Exercise goal:
Lines from the start of the data through the line containing "Experiment gives PNF2 (P21/c)" must be given again exactly. Leave the others out.

Task input:
Computed values

Q: What does r2SCAN+rVV10 shifted to the HSE06 gap give for PNF$_{2}$ in Cmc2$_{1}$?
A: The refractive index n along [100] at λ = 589 nm is 1.47, the refractive index n$_{b}$ at 589 nm is 1.53 and the refractive index at 589 nm for light polarized along c is 1.63.
Experiment gives PNF2 (P21/c) a refractive index of 1.428 (at 589 nm, middle principal value, 293 K). Experiment gives PNF2 (monoclinic, P21/c) a refractive index of 1.379 (single crystal, least principal value).

Task: estimate the r2SCAN shifted to the HSE06 gap result for Na$_{2}$SrP$_{4}$O$_{12}$ in P4/nbm.
Answer: real part of the refractive index at 589 nm with the electric field perpendicular to c 1.58 and refractive index at 589 nm for light polarized along c 1.59

Task: estimate the r2SCAN shifted to the HSE06 gap result for Ra$_{2}$PdO$_{3}$ in Immm.
Answer: refractive index n along [100] at λ = 589 nm 2.13, refractive index n$_{b}$ at 589 nm 2.40 and refractive index at 589 nm for light polarized along c 2.45

Task: estimate the r2SCAN+U shifted to the HSE06 gap result for RbBiMnF$_{6}$ in P312.
Answer: real part of the refractive index at 589 nm with the electric field perpendicular to c 1.55 and refractive index at 589 nm for light polarized along c 1.50

Q: What does r2SCAN+rVV10 shifted to the HSE06 gap give for La4Se5S in Immm?
A: The refractive index n along [100] at λ = 589 nm is 2.73, the refractive index n$_{b}$ at 589 nm is 2.81 and the refractive index at 589 nm for light polarized along c is 2.73.

Q: What does r2SCAN+rVV10 shifted to the HSE06 gap give for Ba$_{2}$(H$_{2}$PO$_{3}$)$_{2}$(C$_{2}$O$_{4}$) in C2/c?
A: The refractive index n$_{b}$ at 589 nm is 1.60, the refractive index (589 nm, 9° from c) is 1.68 and the 589 nm index of refraction with vibration direction approximately normal to (100) is 1.71.

Q: What does r2SCAN shifted to the HSE06 gap give for Li$_{2}$CdSiO$_{4}$ in Pmn2$_{1}$?
A: The refractive index n along [100] at λ = 589 nm is 1.74, the refractive index n$_{b}$ at 589 nm is 1.71 and the refractive index at 589 nm for light polarized along c is 1.74.

Q: What does r2SCAN+rVV10 shifted to the HSE06 gap give for C$_{11}$H$_{14}$N$_{2}$O$_{5}$ in P2$_{1}$?
A: The refractive index (589 nm, 12° from c) is 1.63, the refractive index n$_{b}$ at 589 nm is 1.68 and the refractive index at 589 nm for light polarized at 13° to a is 1.70.

Task: estimate the r2SCAN+rVV10 shifted to the HSE06 gap result for C14H17N3O4 in P-1.
Answer: refractive index at 589 nm for light polarized at 27° to a 1.54, 589 nm refractive index along an indicatrix axis inclined at 34° to b 1.93 and refractive index (589 nm, 53° from c) 2.37

Task: estimate the r2SCAN+rVV10 shifted to the HSE06 gap result for Li$_{3}$CeSc$_{2}$Te$_{6}$ in C2/m.
Answer: n(589 nm, E ⊥ ab) 2.90, 589 nm refractive index along an indicatrix axis inclined at 19° to b 3.16 and refractive index at 589 nm for light polarized at 19° to a 3.17

Task: estimate the r2SCAN shifted to the HSE06 gap result for Na$_{3}$Np$_{4}$O$_{12}$ in C2/c.
Answer: refractive index at 589 nm for light polarized at 20° to a 2.09, refractive index n$_{b}$ at 589 nm 2.18 and refractive index (589 nm, 20° from c) 2.19

Q: What does r2SCAN+U shifted to the HSE06 gap give for Na$_{3}$Cr$_{4}$F$_{12}$ in R$\bar{3}$?
A: The real part of the refractive index at 589 nm with the electric field perpendicular to c is 1.90 and the refractive index at 589 nm for light polarized along c is 1.89.

Task: estimate the r2SCAN+U shifted to the HSE06 gap result for CeZr$_{2}$MoO$_{8}$ in Cmmm.
Answer: refractive index n along [100] at λ = 589 nm 2.43, refractive index n$_{b}$ at 589 nm 2.41 and refractive index at 589 nm for light polarized along c 2.30

Task: estimate the r2SCAN shifted to the HSE06 gap result for Li$_{2}$IrF$_{6}$ in P4$_{2}$/mnm.
Answer: real part of the refractive index at 589 nm with the electric field perpendicular to c 1.71 and refractive index at 589 nm for light polarized along c 1.91

Q: What does r2SCAN+U shifted to the HSE06 gap give for Mn2ScTaO6 in P21/c?
A: The refractive index (589 nm, 52° from c) is 2.14, the refractive index n$_{b}$ at 589 nm is 2.17 and the refractive index at 589 nm for light polarized at 17° to a is 2.17.

Task: estimate the r2SCAN+rVV10 shifted to the HSE06 gap result for Ga$_{2}$CrS$_{4}$ in P$\bar{1}$.
Answer: 589 nm refractive index along an indicatrix axis inclined at 41° to b 2.23, refractive index (589 nm, 31° from c) 2.50 and refractive index at 589 nm for light polarized at 6° to a 2.52

Task: estimate the r2SCAN+rVV10 shifted to the HSE06 gap result for K$_{2}$LaCeTe$_{4}$ in P2/m.
Answer: n(589 nm, E ⊥ ab) 2.34, refractive index n$_{b}$ at 589 nm 2.52 and refractive index n along [100] at λ = 589 nm 2.53

Task: estimate the r2SCAN+rVV10 shifted to the HSE06 gap result for C12H16N2O4 in P-1.
Answer: refractive index at 589 nm for light polarized at 40° to a 1.53, 589 nm refractive index along an indicatrix axis inclined at 37° to b 2.07 and refractive index (589 nm, 17° from c) 2.09

Q: What does r2SCAN shifted to the HSE06 gap give for Bi$_{3}$BO$_{6}$ in Pnma?
A: The refractive index n along [100] at λ = 589 nm is 2.36, the refractive index n$_{b}$ at 589 nm is 2.44 and the refractive index at 589 nm for light polarized along c is 2.35.

Q: What does r2SCAN shifted to the HSE06 gap give for Sr$_{2}$GdSbO$_{6}$ in P2$_{1}$/c?
A: The refractive index at 589 nm nearly normal to the ab plane is 1.92, the refractive index n$_{b}$ at 589 nm is 1.92 and the refractive index at 589 nm for light polarized at 7° to a is 1.93.

Task: estimate the r2SCAN shifted to the HSE06 gap result for Gd(SO3)F in P21/m.
Answer: 589 nm index of refraction with vibration direction approximately normal to (100) 1.54, refractive index n$_{b}$ at 589 nm 1.63 and refractive index (589 nm, 6° from c) 1.67

Task: estimate the r2SCAN shifted to the HSE06 gap result for NaLu(SO4)2 in P21/m.
Answer: refractive index n$_{b}$ at 589 nm 1.63, refractive index at 589 nm for light polarized at 32° to a 1.63 and refractive index (589 nm, 39° from c) 1.68

Task: estimate the r2SCAN+rVV10 shifted to the HSE06 gap result for ordered Mg$_{0.5}$Cd$_{0.5}$Te in P3m1.
Answer: real part of the refractive index at 589 nm with the electric field perpendicular to c 3.14 and refractive index at 589 nm for light polarized along c 3.36

Q: What does r2SCAN shifted to the HSE06 gap give for BaIn$_{2}$HfF$_{8}$ in P2/m?
A: The refractive index (589 nm, 13° from c) is 1.71, the refractive index n$_{b}$ at 589 nm is 1.82 and the refractive index at 589 nm for light polarized at 16° to a is 1.85.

Exercise solution:
Computed values

Q: What does r2SCAN+rVV10 shifted to the HSE06 gap give for PNF$_{2}$ in Cmc2$_{1}$?
A: The refractive index n along [100] at λ = 589 nm is 1.47, the refractive index n$_{b}$ at 589 nm is 1.53 and the refractive index at 589 nm for light polarized along c is 1.63.
Experiment gives PNF2 (P21/c) a refractive index of 1.428 (at 589 nm, middle principal value, 293 K). Experiment gives PNF2 (monoclinic, P21/c) a refractive index of 1.379 (single crystal, least principal value).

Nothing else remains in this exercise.